## WHAT YOU HAVE TO DO
Everything from the first line of the entries through the line containing "Ir 6.569 2.116 5.535" is to be retyped exactly, and nothing beyond it.

## DATA PROVIDED
Relaxed structures from a DFT study of S at the coincidence interface of Ir(111) with N-terminated TiN(111)

They can include metastable forms and reference structures, such as a clean host or a free molecule. Learned potentials proposed many of the starting structures, and made any amorphous part.

A periodic cell (Ir93N52STi39), relaxed in r2SCAN with the first 42 atoms held:
185
Lattice="10.8748 0 0 -5.4374 9.4178 0 0.0246 1.0838 21.7513" pbc="T T T"
Ti 7.55 0.943 17.796
Ti -0.409 1.743 17.827
Ti 2.505 2.425 17.762
Ti 5.468 3.04 17.786
Ti 0.479 4.67 17.812
Ti 3.389 5.272 17.8
Ti 1.255 7.512 17.805
Ti 4.16 8.182 17.803
Ti -3.866 8.955 17.81
Ti -0.899 9.644 17.826
Ti 8.428 3.881 17.874
Ti 6.262 5.952 17.871
Ti -1.74 6.808 17.893
N 5.825 1.366 18.747
N 0.884 2.955 18.691
N 3.794 3.553 18.684
N -2.586 10.158 18.69
N 8.801 2.199 18.814
N 6.695 4.219 18.769
N -1.159 5.136 18.775
N 1.765 5.807 18.752
N 4.616 6.474 18.802
N -3.465 7.292 18.777
N -0.461 7.974 18.8
N 5.375 9.483 18.754
N 2.506 8.688 18.97
Ir 9.23 3.09 20.644
Ir 5.172 5.687 20.643
Ir -1.414 7.909 20.645
Ir 1.109 3.146 20.675
Ir 3.842 3.274 20.67
Ir 6.533 3.368 20.664
Ir -0.319 5.431 20.665
Ir 2.393 5.567 20.666
Ir 1.184 7.924 20.712
Ir 3.858 7.929 20.713
Ir 6.763 7.881 20.669
Ir 2.51 10.25 20.707
Ir 5.287 10.157 20.667
Ir -2.848 10.258 20.674
Ir -0.138 10.369 20.663
Ir 7.953 5.562 20.823
Ir -0.228 1.31 1.108
Ir 2.494 1.343 1.1
Ir 7.893 1.321 1.103
Ir 5.188 1.372 1.104
Ir -1.597 3.643 1.14
Ir 1.111 3.663 1.104
Ir 3.827 3.708 1.111
Ir 6.528 3.721 1.144
Ir -0.197 6.028 1.102
Ir 2.489 6.033 1.132
Ir -2.89 6.072 1.141
Ir 5.222 6.079 1.102
Ir -4.259 8.403 1.107
Ir -1.555 8.418 1.109
Ir 1.128 8.41 1.128
Ir 3.87 8.397 1.129
Ir 1.128 0.564 3.326
Ir 3.835 0.563 3.335
Ir 6.568 0.552 3.313
Ir 9.289 0.55 3.32
Ir -0.235 2.909 3.327
Ir 2.479 2.916 3.332
Ir 5.214 2.906 3.332
Ir 7.931 2.899 3.332
Ir -1.572 5.263 3.332
Ir 1.137 5.272 3.313
Ir 3.867 5.282 3.328
Ir 6.591 5.263 3.323
Ir -2.94 7.619 3.342
Ir -0.214 7.624 3.335
Ir 2.502 7.623 3.317
Ir 5.228 7.624 3.313
Ir 3.835 2.128 5.528
Ir 6.569 2.116 5.535
Ir -0.195 4.488 5.546
Ir 2.499 4.51 5.516
Ir 5.232 4.486 5.514
Ir 7.973 4.477 5.535
Ir -1.576 6.832 5.54
Ir 6.587 6.829 5.542
Ir -0.248 9.187 5.534
Ir 5.207 9.19 5.549
Ir 1.137 2.133 5.563
Ir 9.297 2.116 5.555
Ir 3.865 6.842 5.552
Ir 1.139 6.855 5.553
Ir -2.962 9.196 5.562
Ir 2.491 9.193 5.552
Ir 5.143 1.316 7.708
Ir 6.643 3.668 7.697
Ir 3.864 3.759 7.672
Ir 5.225 6.02 7.737
Ir -0.244 1.341 7.777
Ir 7.938 1.317 7.78
Ir 2.435 1.366 7.815
Ir -1.518 3.674 7.767
Ir 1.22 3.754 7.77
Ir -2.923 6.006 7.763
Ir -0.201 6.082 7.774
Ir 2.527 6.112 7.77
Ir -4.347 8.378 7.772
Ir -1.646 8.396 7.773
Ir 3.858 8.415 7.775
Ir 1.11 8.457 7.772
S 5.218 3.073 9.469
Ir 6.343 0.781 9.947
Ir 2.808 3.152 9.944
Ir 6.675 5.026 9.929
Ir -1.473 5.205 9.94
Ir 1.242 5.427 9.933
Ir 5.075 7.313 9.949
Ir -3.071 7.475 9.944
Ir -0.292 7.724 9.936
Ir 2.468 7.933 9.94
Ir 3.529 0.504 9.985
Ir 8.271 2.685 9.956
Ir 0.099 2.927 9.955
Ir -4.663 9.775 9.968
N 5.896 1.395 11.835
N 8.746 2.141 11.806
N 0.757 2.862 11.85
N 3.7 3.598 11.779
N 4.622 6.548 11.756
N 2.563 8.669 11.793
N 5.431 9.45 11.78
N 2.972 0.681 11.886
N 6.667 4.398 11.854
N -1.295 5.088 11.92
N 1.643 5.753 11.856
N -3.32 7.276 11.911
N -0.389 7.922 11.915
Ti 4.223 1.92 12.724
Ti 7.092 2.682 12.74
Ti 2.06 4.049 12.711
Ti 4.953 4.859 12.689
Ti 2.927 6.986 12.726
Ti 1.265 1.168 12.762
Ti -0.896 3.36 12.774
Ti 7.898 5.579 12.804
Ti -0.001 6.23 12.812
Ti 5.848 7.755 12.778
Ti -2.035 8.434 12.82
Ti 0.892 9.151 12.765
Ti 3.768 9.902 12.815
N 7.531 0.948 14.098
N -0.434 1.692 14.101
N 2.498 2.408 14.091
N 5.433 3.124 14.074
N 8.352 3.856 14.125
N 0.405 4.584 14.129
N 3.356 5.306 14.075
N 6.267 6.039 14.117
N 1.27 7.474 14.117
N 4.189 8.201 14.085
N -3.775 8.932 14.126
N -0.828 9.643 14.12
N -1.68 6.755 14.164
Ti 3.781 3.619 15.249
Ti 5.866 1.395 15.281
Ti 8.748 2.154 15.314
Ti 0.803 2.902 15.271
Ti 6.677 4.325 15.305
Ti -1.271 5.076 15.338
Ti 1.717 5.798 15.294
Ti 4.615 6.54 15.293
Ti -3.366 7.25 15.334
Ti -0.391 7.948 15.335
Ti 2.53 8.672 15.302
Ti 5.403 9.438 15.303
Ti -2.516 10.135 15.284
N 4.18 1.914 16.443
N 2.106 4.106 16.447
N 1.241 1.213 16.457
N 7.111 2.634 16.493
N -0.843 3.384 16.49
N 5.021 4.815 16.472
N 7.938 5.549 16.532
N 0.016 6.284 16.502
N 2.932 6.999 16.506
N 5.832 7.726 16.5
N -2.1 8.446 16.493
N 0.845 9.163 16.51
N 3.754 9.895 16.513

A periodic cell (Ir92N52STi39), relaxed in r2SCAN with the first 42 atoms held:
184
Lattice="10.8748 0 0 -5.4374 9.4178 0 0.0246 1.0838 21.7513" pbc="T T T"
Ti 7.55 0.943 17.796
Ti -0.409 1.743 17.827
Ti 2.505 2.425 17.762
Ti 5.468 3.04 17.786
Ti 0.479 4.67 17.812
Ti 3.389 5.272 17.8
Ti 1.255 7.512 17.805
Ti 4.16 8.182 17.803
Ti -3.866 8.955 17.81
Ti -0.899 9.644 17.826
Ti 8.428 3.881 17.874
Ti 6.262 5.952 17.871
Ti -1.74 6.808 17.893
N 5.825 1.366 18.747
N 0.884 2.955 18.691
N 3.794 3.553 18.684
N -2.586 10.158 18.69
N 8.801 2.199 18.814
N 6.695 4.219 18.769
N -1.159 5.136 18.775
N 1.765 5.807 18.752
N 4.616 6.474 18.802
N -3.465 7.292 18.777
N -0.461 7.974 18.8
N 5.375 9.483 18.754
N 2.506 8.688 18.97
Ir 9.23 3.09 20.644
Ir 5.172 5.687 20.643
Ir -1.414 7.909 20.645
Ir 1.109 3.146 20.675
Ir 3.842 3.274 20.67
Ir 6.533 3.368 20.664
Ir -0.319 5.431 20.665
Ir 2.393 5.567 20.666
Ir 1.184 7.924 20.712
Ir 3.858 7.929 20.713
Ir 6.763 7.881 20.669
Ir 2.51 10.25 20.707
Ir 5.287 10.157 20.667
Ir -2.848 10.258 20.674
Ir -0.138 10.369 20.663
Ir 7.953 5.562 20.823
Ir -0.231 1.306 1.112
Ir 2.489 1.34 1.1
Ir 7.89 1.315 1.106
Ir 5.184 1.367 1.105
Ir -1.601 3.638 1.147
Ir 1.11 3.658 1.109
Ir 3.825 3.703 1.118
Ir 6.526 3.716 1.144
Ir -0.197 6.02 1.117
Ir 2.486 6.026 1.135
Ir 5.218 6.074 1.103
Ir -4.265 8.4 1.11
Ir -1.566 8.416 1.125
Ir 1.123 8.406 1.131
Ir 3.864 8.392 1.133
Ir -2.908 6.056 1.163
Ir 6.563 0.545 3.319
Ir 9.287 0.54 3.326
Ir 1.129 0.555 3.333
Ir 3.835 0.553 3.336
Ir -0.236 2.9 3.334
Ir 2.484 2.908 3.347
Ir 5.206 2.894 3.347
Ir 7.923 2.888 3.339
Ir -1.586 5.249 3.35
Ir 6.575 5.246 3.345
Ir 1.132 5.257 3.325
Ir 3.858 5.266 3.334
Ir -2.949 7.609 3.345
Ir -0.22 7.617 3.345
Ir 2.496 7.612 3.325
Ir 5.221 7.611 3.317
Ir -0.206 4.473 5.547
Ir 5.207 4.453 5.539
Ir -1.588 6.823 5.549
Ir 1.129 6.83 5.543
Ir -0.254 9.18 5.549
Ir 1.15 2.13 5.578
Ir 3.832 2.133 5.579
Ir 6.539 2.107 5.554
Ir 9.296 2.107 5.563
Ir 2.516 4.475 5.56
Ir 7.943 4.457 5.575
Ir 3.856 6.807 5.559
Ir 6.573 6.806 5.559
Ir -2.962 9.185 5.563
Ir 2.488 9.181 5.551
Ir 5.209 9.176 5.556
Ir 5.154 1.289 7.744
Ir 6.596 3.592 7.743
Ir 2.469 6.129 7.728
Ir -0.234 1.337 7.784
Ir 7.92 1.3 7.783
Ir 2.475 1.387 7.788
Ir -1.532 3.656 7.784
Ir 1.228 3.763 7.757
Ir -2.911 6.004 7.765
Ir 5.154 5.974 7.763
Ir -0.212 6.065 7.77
Ir -4.359 8.348 7.781
Ir -1.654 8.405 7.78
Ir 1.113 8.44 7.774
Ir 3.857 8.41 7.775
S 4.78 4.109 9.04
Ir 2.905 3.231 9.735
Ir 3.6 0.582 9.948
Ir 6.382 0.709 9.94
Ir 0.111 2.914 9.941
Ir 6.69 5.057 9.944
Ir -1.478 5.196 9.936
Ir 1.27 5.408 9.91
Ir -3.041 7.5 9.939
Ir -0.28 7.703 9.936
Ir 2.496 7.889 9.943
Ir 8.206 2.681 9.952
Ir 5.088 7.388 9.954
Ir -4.624 9.789 9.961
N 3.722 3.611 11.729
N 5.911 1.414 11.763
N 8.752 2.156 11.789
N 0.768 2.878 11.838
N 6.666 4.401 11.848
N 1.654 5.761 11.839
N 4.628 6.57 11.757
N 2.561 8.683 11.769
N 5.442 9.468 11.775
N 2.979 0.701 11.851
N -1.288 5.092 11.912
N -3.314 7.295 11.906
N -0.38 7.934 11.903
Ti 4.24 1.943 12.632
Ti 1.276 1.186 12.75
Ti 7.099 2.688 12.719
Ti 2.082 4.053 12.672
Ti 4.959 4.872 12.673
Ti 2.93 7.001 12.73
Ti -0.885 3.365 12.765
Ti 7.907 5.592 12.784
Ti 0.008 6.239 12.797
Ti 5.851 7.772 12.772
Ti -2.025 8.453 12.802
Ti 0.899 9.164 12.774
Ti 3.774 9.914 12.802
N 7.532 0.959 14.082
N -0.429 1.703 14.092
N 2.506 2.421 14.075
N 5.434 3.128 14.057
N 8.353 3.867 14.118
N 0.41 4.59 14.119
N 3.363 5.31 14.059
N 6.272 6.048 14.113
N 1.272 7.482 14.107
N 4.191 8.213 14.08
N -3.767 8.945 14.117
N -0.824 9.657 14.102
N -1.674 6.764 14.154
Ti 3.781 3.623 15.232
Ti 5.863 1.406 15.266
Ti 8.745 2.157 15.305
Ti 0.803 2.912 15.265
Ti 6.686 4.337 15.301
Ti -1.268 5.082 15.33
Ti 1.718 5.803 15.284
Ti 4.618 6.546 15.288
Ti -3.361 7.26 15.326
Ti -0.385 7.95 15.328
Ti 2.529 8.68 15.298
Ti 5.405 9.448 15.298
Ti -2.504 10.143 15.269
N 1.245 1.219 16.45
N 4.183 1.921 16.435
N 2.108 4.109 16.439
N 7.11 2.639 16.487
N -0.84 3.389 16.485
N 5.022 4.819 16.464
N 7.939 5.553 16.527
N 0.018 6.288 16.499
N 2.934 7.003 16.502
N 5.835 7.732 16.496
N -2.096 8.453 16.486
N 0.845 9.169 16.504
N 3.756 9.901 16.51

A periodic cell (Ir92N52STi39), relaxed in r2SCAN with the first 42 atoms held:
184
Lattice="10.8748 0 0 -5.4374 9.4178 0 0.0246 1.0838 21.7513" pbc="T T T"
Ti 7.55 0.943 17.796
Ti -0.409 1.743 17.827
Ti 2.505 2.425 17.762
Ti 5.468 3.04 17.786
Ti 0.479 4.67 17.812
Ti 3.389 5.272 17.8
Ti 1.255 7.512 17.805
Ti 4.16 8.182 17.803
Ti -3.866 8.955 17.81
Ti -0.899 9.644 17.826
Ti 8.428 3.881 17.874
Ti 6.262 5.952 17.871
Ti -1.74 6.808 17.893
N 5.825 1.366 18.747
N 0.884 2.955 18.691
N 3.794 3.553 18.684
N -2.586 10.158 18.69
N 8.801 2.199 18.814
N 6.695 4.219 18.769
N -1.159 5.136 18.775
N 1.765 5.807 18.752
N 4.616 6.474 18.802
N -3.465 7.292 18.777
N -0.461 7.974 18.8
N 5.375 9.483 18.754
N 2.506 8.688 18.97
Ir 9.23 3.09 20.644
Ir 5.172 5.687 20.643
Ir -1.414 7.909 20.645
Ir 1.109 3.146 20.675
Ir 3.842 3.274 20.67
Ir 6.533 3.368 20.664
Ir -0.319 5.431 20.665
Ir 2.393 5.567 20.666
Ir 1.184 7.924 20.712
Ir 3.858 7.929 20.713
Ir 6.763 7.881 20.669
Ir 2.51 10.25 20.707
Ir 5.287 10.157 20.667
Ir -2.848 10.258 20.674
Ir -0.138 10.369 20.663
Ir 7.953 5.562 20.823
Ir -0.235 1.306 1.11
Ir 2.487 1.336 1.099
Ir 7.886 1.315 1.103
Ir 5.182 1.365 1.107
Ir -1.606 3.64 1.142
Ir 1.105 3.656 1.107
Ir 3.819 3.701 1.113
Ir 6.52 3.713 1.144
Ir -0.203 6.02 1.108
Ir 2.481 6.025 1.137
Ir -2.901 6.06 1.148
Ir 5.215 6.07 1.103
Ir -4.265 8.395 1.106
Ir -1.561 8.409 1.114
Ir 1.121 8.403 1.135
Ir 3.862 8.389 1.13
Ir 6.558 0.542 3.316
Ir 9.275 0.538 3.321
Ir 1.115 0.551 3.323
Ir 3.827 0.551 3.337
Ir -0.248 2.896 3.326
Ir 2.468 2.904 3.333
Ir 5.202 2.892 3.343
Ir 7.915 2.887 3.333
Ir 6.571 5.248 3.325
Ir 1.132 5.259 3.328
Ir 3.854 5.266 3.334
Ir -2.957 7.599 3.336
Ir -0.225 7.613 3.344
Ir 2.494 7.609 3.323
Ir 5.214 7.609 3.312
Ir -1.593 5.241 3.356
Ir 3.826 2.105 5.533
Ir -0.227 4.477 5.542
Ir 2.49 4.484 5.538
Ir 5.212 4.455 5.543
Ir -1.601 6.825 5.531
Ir 6.562 6.804 5.546
Ir -2.978 9.164 5.536
Ir 5.186 9.17 5.549
Ir 1.116 2.113 5.555
Ir 6.544 2.106 5.558
Ir 9.273 2.107 5.552
Ir 7.93 4.455 5.565
Ir 1.126 6.836 5.556
Ir 3.848 6.814 5.565
Ir -0.257 9.178 5.553
Ir 2.476 9.177 5.555
Ir 2.406 1.319 7.748
Ir 3.866 3.693 7.736
Ir 1.129 3.773 7.724
Ir -0.28 1.324 7.782
Ir 5.157 1.337 7.753
Ir 7.902 1.311 7.772
Ir 6.562 3.637 7.786
Ir -1.557 3.652 7.772
Ir 5.208 5.948 7.768
Ir -2.947 5.998 7.766
Ir -0.239 6.079 7.759
Ir 2.51 6.079 7.798
Ir -4.37 8.353 7.763
Ir -1.657 8.392 7.762
Ir 1.102 8.436 7.771
Ir 3.844 8.39 7.767
S 2.799 2.773 9.521
Ir 3.59 0.532 9.939
Ir 6.373 0.747 9.936
Ir 8.203 2.695 9.948
Ir 0.046 2.912 9.939
Ir 6.697 5.038 9.938
Ir -1.502 5.211 9.931
Ir 1.175 5.494 9.936
Ir 5.064 7.292 9.941
Ir -3.078 7.513 9.936
Ir -0.312 7.728 9.933
Ir 2.488 7.898 9.936
Ir -4.712 9.74 9.957
N 5.918 1.423 11.778
N 8.76 2.158 11.791
N 0.795 2.908 11.829
N 6.683 4.411 11.82
N 1.661 5.745 11.836
N 4.633 6.575 11.768
N 2.565 8.682 11.769
N 5.438 9.473 11.788
N 3.003 0.726 11.866
N 3.783 3.633 11.891
N -1.28 5.098 11.911
N -3.307 7.284 11.904
N -0.369 7.928 11.911
Ti 1.289 1.212 12.722
Ti 4.263 1.967 12.685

## ANSWER AREA
Relaxed structures from a DFT study of S at the coincidence interface of Ir(111) with N-terminated TiN(111)

They can include metastable forms and reference structures, such as a clean host or a free molecule. Learned potentials proposed many of the starting structures, and made any amorphous part.

A periodic cell (Ir93N52STi39), relaxed in r2SCAN with the first 42 atoms held:
185
Lattice="10.8748 0 0 -5.4374 9.4178 0 0.0246 1.0838 21.7513" pbc="T T T"
Ti 7.55 0.943 17.796
Ti -0.409 1.743 17.827
Ti 2.505 2.425 17.762
Ti 5.468 3.04 17.786
Ti 0.479 4.67 17.812
Ti 3.389 5.272 17.8
Ti 1.255 7.512 17.805
Ti 4.16 8.182 17.803
Ti -3.866 8.955 17.81
Ti -0.899 9.644 17.826
Ti 8.428 3.881 17.874
Ti 6.262 5.952 17.871
Ti -1.74 6.808 17.893
N 5.825 1.366 18.747
N 0.884 2.955 18.691
N 3.794 3.553 18.684
N -2.586 10.158 18.69
N 8.801 2.199 18.814
N 6.695 4.219 18.769
N -1.159 5.136 18.775
N 1.765 5.807 18.752
N 4.616 6.474 18.802
N -3.465 7.292 18.777
N -0.461 7.974 18.8
N 5.375 9.483 18.754
N 2.506 8.688 18.97
Ir 9.23 3.09 20.644
Ir 5.172 5.687 20.643
Ir -1.414 7.909 20.645
Ir 1.109 3.146 20.675
Ir 3.842 3.274 20.67
Ir 6.533 3.368 20.664
Ir -0.319 5.431 20.665
Ir 2.393 5.567 20.666
Ir 1.184 7.924 20.712
Ir 3.858 7.929 20.713
Ir 6.763 7.881 20.669
Ir 2.51 10.25 20.707
Ir 5.287 10.157 20.667
Ir -2.848 10.258 20.674
Ir -0.138 10.369 20.663
Ir 7.953 5.562 20.823
Ir -0.228 1.31 1.108
Ir 2.494 1.343 1.1
Ir 7.893 1.321 1.103
Ir 5.188 1.372 1.104
Ir -1.597 3.643 1.14
Ir 1.111 3.663 1.104
Ir 3.827 3.708 1.111
Ir 6.528 3.721 1.144
Ir -0.197 6.028 1.102
Ir 2.489 6.033 1.132
Ir -2.89 6.072 1.141
Ir 5.222 6.079 1.102
Ir -4.259 8.403 1.107
Ir -1.555 8.418 1.109
Ir 1.128 8.41 1.128
Ir 3.87 8.397 1.129
Ir 1.128 0.564 3.326
Ir 3.835 0.563 3.335
Ir 6.568 0.552 3.313
Ir 9.289 0.55 3.32
Ir -0.235 2.909 3.327
Ir 2.479 2.916 3.332
Ir 5.214 2.906 3.332
Ir 7.931 2.899 3.332
Ir -1.572 5.263 3.332
Ir 1.137 5.272 3.313
Ir 3.867 5.282 3.328
Ir 6.591 5.263 3.323
Ir -2.94 7.619 3.342
Ir -0.214 7.624 3.335
Ir 2.502 7.623 3.317
Ir 5.228 7.624 3.313
Ir 3.835 2.128 5.528
Ir 6.569 2.116 5.535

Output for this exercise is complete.